Assigned task: Give back exactly the lines of the entries below from the line with "LuPd(100) (Pm-3m) deposited" to the line with "MoP(10-10) (P-6m2) deposited", inclusive, and only those.
····················
Estimated by a model fitted to DFT

formula & functional & remark & ideal work of separation [J/m2] \\
\hline
Fm-3m PbSe(100) on R-3m Sb2Te3(0001) & ML-estimated r2SCAN+rVV10 & - & 0.31 \\
NbSe2(0001) (P6_3/mmc) deposited on W(110) (Im-3m) & ML-estimated r2SCAN+rVV10 & - & 2.05 \\
MoSi2(101) (I4/mmm) deposited on WC(10-10) (P-6m2) & ML-estimated r2SCAN+rVV10 & - & 3.8 \\
Os(0001) on KCl(110) (rock salt structure) & ML-estimated r2SCAN+rVV10 & this method failed a lab check: a work of adhesion's change between two substrates & 0.58 \\
Im-3m Nb(110) on Fm-3m NdTe(100) & ML-estimated r2SCAN+rVV10 & - & 2.03 \\
P4/nmm ThOS(001) on P4/nmm PrOI(001) & ML-estimated r2SCAN+rVV10 & - & 0.48 \\
Im-3m Na(111) on Fdd2 Au2O3(010) & ML-estimated r2SCAN+rVV10 & this method failed a lab check: work of separation & 3.77 \\
NbRh3(100) (Pm-3m) deposited on SrRuO3(010) (Pnma) & ML-estimated r2SCAN+rVV10 & - & 4.6 \\
Rh(111) (Fm-3m) deposited on W5Si3(110) (I4/mcm) & ML-estimated r2SCAN+rVV10 & - & 5.14 \\
La-terminated La2SiO5(010) (X1 oxyorthosilicate type) covered by Co(0001) & ML-estimated r2SCAN+rVV10 & this method failed a lab check: a work of adhesion's change between two substrates & 1.16 \\
PdSi(101) (Pnma) deposited on Po(100) (Pm-3m) & ML-estimated r2SCAN+rVV10 & - & 1.16 \\
LaPd3(100) (Pm-3m) deposited on Cu3Al(021) (Pmmn) & ML-estimated r2SCAN+rVV10 & - & 3.24 \\
CuAu(001) (P4/mmm) deposited on GaP(100) (F-43m) & ML-estimated r2SCAN+rVV10 & this method failed a lab check: work of separation & 2.49 \\
ZrMo2(110) (Fd-3m) deposited on RuAl(110) (Pm-3m) & ML-estimated r2SCAN+rVV10 & - & 4.59 \\
HfSiO4(101) (zircon type) covered by Al(001) & ML-estimated r2SCAN+rVV10 & this method failed a lab check: a work of adhesion's change between two substrates & 1.21 \\
Li2S(110) (Fm-3m) deposited on MoO3(100) (Pnma) & ML-estimated r2SCAN+rVV10 & - & 0.59 \\
LuPd(100) (Pm-3m) deposited on TaTe4(100) (P4/mcc) & ML-estimated r2SCAN+rVV10 & - & 2.19 \\
CoGe2(201) (Cmce) deposited on VIr3(110) (Pm-3m) & ML-estimated r2SCAN+rVV10 & - & 4.26 \\
MnAs(10-10) (P6_3/mmc) deposited on TaN(10-11) (P-6m2) & ML-estimated r2SCAN+rVV10 & - & 2.53 \\
LaZn5(10-10) (P6/mmm) deposited on VIr3(100) (Pm-3m) & ML-estimated r2SCAN+rVV10 & - & 4.36 \\
TaN(100) (Fm-3m) deposited on HfTe3(001) (P2_1/m) & ML-estimated r2SCAN+rVV10 & - & 1.23 \\
MoP(10-10) (P-6m2) deposited on SrZnF4(101) (I4_1/a) & ML-estimated r2SCAN+rVV10 & this method failed a lab check: work of separation & 0.77 \\
BaF2(110) (Fm-3m) deposited on LuTaO4(11-1) (P2/c) & ML-estimated r2SCAN+rVV10 & - & 0.67 \\
P63/mmc Be(0001) on P42/mmc PtS(110) & ML-estimated r2SCAN+rVV10 & this method failed a lab check: work of separation & 2.15 \\
Ce(111) on LiGaO2(010) (β-NaFeO2 structure) & ML-estimated r2SCAN+rVV10 & this method failed a lab check: a work of adhesion's change between two substrates & 2.24 \\
MnPt(001) (P4/mmm) deposited on OsSi(110) (P2_13) & ML-estimated r2SCAN+rVV10 & this method failed a lab check: work of separation & 3.91 \\
FeAl3Si2(001) (Pbcn) deposited on BaNb4O6(100) (P4/mmm) & ML-estimated r2SCAN+rVV10 & - & 2.97 \\
RuGe(110) (P2_13) deposited on SrF2(110) (Fm-3m) & ML-estimated r2SCAN+rVV10 & - & 0.4 \\
Pm-3m NbIr3(100) on P-3m1 Ni2In3(0001) & ML-estimated r2SCAN+rVV10 & - & 3.46 \\
TiAl(001) (P4/mmm) deposited on ZrW2(111) (Fd-3m) & ML-estimated r2SCAN+rVV10 & - & 5.76 \\
SrSn(111) (Cmcm) deposited on HfRu(100) (Pm-3m) & ML-estimated r2SCAN+rVV10 & - & 3.19 \\
YB12(111) (Fm-3m) deposited on Ta5N6(0001) (P6_3/mcm) & ML-estimated r2SCAN+rVV10 & - & 4.1 \\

These calculated values have been blurred a little, so none is exact

approximate HSE run on sapphire (Al2O3), yttrium–lanthanum complex (Y_Al–La_Al) finished: E(0/-) - E_VBM = 8.06 eV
Surrogate-model predictions

zinc-blende SiC, single F interstitial directly beside B substituting for Si; estimated HSE06; energy released by the reaction B_Si(0) + F_i(+1) → B_Si–F_i(+1): 1.69 eV
baddeleyite-type HfO2, Ag_Hf-Mg_Hf pair; estimated HSE06; neutral binding energy: 0.99 eV
Al2O3 [R-3c], migration of interstitial carbon, corundum, charge +2; ML-HSE06; hopping barrier for long-range diffusion: 2.6 eV
silicon, interstitial Cu next to interstitial Na; ML-estimated HSE06 (remark: shallow levels aren't counted); transition level above valence band (+1/0): 0.95 eV
wurtzite AlN, C on Al's site next to Na on Al's site; ML-predicted HSE06; charge-conserving binding energy for C_Al(+1) + Na_Al(-1) → C_Al–Na_Al(0): 1.7 eV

Calculated results with some random noise added

Calculations on the fluorine-oxygen pair (F_C–O_i) in 4H-carborundum with approximate HSE06 yield an E_bind (EF at the CBM, energy released on pairing) of 3.93 eV.
With approximate r2SCAN, we obtain for Na_i diffusion in anatase titanium(IV) oxide in I4_1/amd (charge state +1) a migration barrier for 3D diffusion of 0.45 eV.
These calculated values have been blurred a little, so none is exact

When a Cu interstitial complexed with an In substitutional on Hf in m-HfO₂ is calculated with approximate hybrid DFT (HSE06) (remark: the host may rearrange around In_Hf–Cu_i(-2); the host may rearrange around In_Hf–Cu_i(-3); some electrons of In_Hf–Cu_i(-3) may be the host's own; a lower state of In_Hf–Cu_i(-3) may be missing), the (3-/2-) triple acceptor level above the valence band is 5.62 eV. We ran approximate hybrid DFT (HSE06) on As on N's site next to P on N's site in wurtzite GaN in P63mc and found that its binding energy of the complex for neutral defects (positive means attraction) is -0.46 eV. We ran approximate hybrid DFT (HSE06) on an As substitutional on Si complexed with an Al substitutional on Si in 4H-SiC and found that its binding energy of the complex for neutral defects (positive means attraction) is 3.72 eV. When a S substitutional on O complexed with a Li substitutional on Ga in beta-Ga₂O₃ is calculated with approximate hybrid DFT (HSE06), the binding energy of the complex for (Li_Ga-S_O)[2-] formed from Li_Ga[2-] + S_O[0] (positive means attraction) is 0.61 eV.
····················
Your solution:
LuPd(100) (Pm-3m) deposited on TaTe4(100) (P4/mcc) & ML-estimated r2SCAN+rVV10 & - & 2.19 \\
CoGe2(201) (Cmce) deposited on VIr3(110) (Pm-3m) & ML-estimated r2SCAN+rVV10 & - & 4.26 \\
MnAs(10-10) (P6_3/mmc) deposited on TaN(10-11) (P-6m2) & ML-estimated r2SCAN+rVV10 & - & 2.53 \\
LaZn5(10-10) (P6/mmm) deposited on VIr3(100) (Pm-3m) & ML-estimated r2SCAN+rVV10 & - & 4.36 \\
TaN(100) (Fm-3m) deposited on HfTe3(001) (P2_1/m) & ML-estimated r2SCAN+rVV10 & - & 1.23 \\
MoP(10-10) (P-6m2) deposited on SrZnF4(101) (I4_1/a) & ML-estimated r2SCAN+rVV10 & this method failed a lab check: work of separation & 0.77 \\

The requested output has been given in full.